▶ _What the task asks_
Give back all of the data exactly.

▶ _Source records_
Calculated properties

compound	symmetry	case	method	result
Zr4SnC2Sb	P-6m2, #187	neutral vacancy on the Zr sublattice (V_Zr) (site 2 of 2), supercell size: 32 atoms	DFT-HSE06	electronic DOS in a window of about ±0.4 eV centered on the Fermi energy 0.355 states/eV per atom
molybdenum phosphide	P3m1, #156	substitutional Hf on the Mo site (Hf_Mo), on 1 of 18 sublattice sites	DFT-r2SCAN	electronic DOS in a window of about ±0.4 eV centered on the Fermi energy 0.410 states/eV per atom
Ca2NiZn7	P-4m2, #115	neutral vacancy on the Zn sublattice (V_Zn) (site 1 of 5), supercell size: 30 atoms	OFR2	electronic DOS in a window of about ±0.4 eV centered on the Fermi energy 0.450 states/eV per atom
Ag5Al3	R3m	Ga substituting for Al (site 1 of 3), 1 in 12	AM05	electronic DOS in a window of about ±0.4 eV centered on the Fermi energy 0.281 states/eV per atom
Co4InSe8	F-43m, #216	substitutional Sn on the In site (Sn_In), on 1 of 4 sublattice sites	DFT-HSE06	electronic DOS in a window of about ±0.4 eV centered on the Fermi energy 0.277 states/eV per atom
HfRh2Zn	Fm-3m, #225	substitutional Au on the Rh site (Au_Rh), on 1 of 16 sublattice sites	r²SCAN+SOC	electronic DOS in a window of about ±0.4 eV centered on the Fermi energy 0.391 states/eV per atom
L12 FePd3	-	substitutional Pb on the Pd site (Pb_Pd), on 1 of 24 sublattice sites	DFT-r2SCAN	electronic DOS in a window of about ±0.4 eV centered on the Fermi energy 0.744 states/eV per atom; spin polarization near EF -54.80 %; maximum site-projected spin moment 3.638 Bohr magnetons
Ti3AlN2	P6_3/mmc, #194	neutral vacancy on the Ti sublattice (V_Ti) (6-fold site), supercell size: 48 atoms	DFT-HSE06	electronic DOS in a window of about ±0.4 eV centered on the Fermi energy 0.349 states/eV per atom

▶ _Result of this exercise_
Calculated properties

compound	symmetry	case	method	result
Zr4SnC2Sb	P-6m2, #187	neutral vacancy on the Zr sublattice (V_Zr) (site 2 of 2), supercell size: 32 atoms	DFT-HSE06	electronic DOS in a window of about ±0.4 eV centered on the Fermi energy 0.355 states/eV per atom
molybdenum phosphide	P3m1, #156	substitutional Hf on the Mo site (Hf_Mo), on 1 of 18 sublattice sites	DFT-r2SCAN	electronic DOS in a window of about ±0.4 eV centered on the Fermi energy 0.410 states/eV per atom
Ca2NiZn7	P-4m2, #115	neutral vacancy on the Zn sublattice (V_Zn) (site 1 of 5), supercell size: 30 atoms	OFR2	electronic DOS in a window of about ±0.4 eV centered on the Fermi energy 0.450 states/eV per atom
Ag5Al3	R3m	Ga substituting for Al (site 1 of 3), 1 in 12	AM05	electronic DOS in a window of about ±0.4 eV centered on the Fermi energy 0.281 states/eV per atom
Co4InSe8	F-43m, #216	substitutional Sn on the In site (Sn_In), on 1 of 4 sublattice sites	DFT-HSE06	electronic DOS in a window of about ±0.4 eV centered on the Fermi energy 0.277 states/eV per atom
HfRh2Zn	Fm-3m, #225	substitutional Au on the Rh site (Au_Rh), on 1 of 16 sublattice sites	r²SCAN+SOC	electronic DOS in a window of about ±0.4 eV centered on the Fermi energy 0.391 states/eV per atom
L12 FePd3	-	substitutional Pb on the Pd site (Pb_Pd), on 1 of 24 sublattice sites	DFT-r2SCAN	electronic DOS in a window of about ±0.4 eV centered on the Fermi energy 0.744 states/eV per atom; spin polarization near EF -54.80 %; maximum site-projected spin moment 3.638 Bohr magnetons
Ti3AlN2	P6_3/mmc, #194	neutral vacancy on the Ti sublattice (V_Ti) (6-fold site), supercell size: 48 atoms	DFT-HSE06	electronic DOS in a window of about ±0.4 eV centered on the Fermi energy 0.349 states/eV per atom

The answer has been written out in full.